◆ REQUIRED ACTION
From the line below that contains "According to HISS+SOC, BrGaS" to the line that contains "At the DFT-PBEsol", repeat every line exactly, both ends included, and nothing else.

EXERCISE MATERIAL Start Marker

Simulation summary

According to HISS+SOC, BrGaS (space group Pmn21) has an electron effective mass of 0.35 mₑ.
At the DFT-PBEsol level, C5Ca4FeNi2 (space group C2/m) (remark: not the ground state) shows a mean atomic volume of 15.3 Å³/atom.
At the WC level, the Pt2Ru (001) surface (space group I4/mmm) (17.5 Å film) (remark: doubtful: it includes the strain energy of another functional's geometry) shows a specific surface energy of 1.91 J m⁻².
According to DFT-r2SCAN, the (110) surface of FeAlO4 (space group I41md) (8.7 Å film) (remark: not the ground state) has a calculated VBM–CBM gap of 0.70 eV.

EXERCISE MATERIAL End Marker

◆ RESULT
According to HISS+SOC, BrGaS (space group Pmn21) has an electron effective mass of 0.35 mₑ.
At the DFT-PBEsol level, C5Ca4FeNi2 (space group C2/m) (remark: not the ground state) shows a mean atomic volume of 15.3 Å³/atom.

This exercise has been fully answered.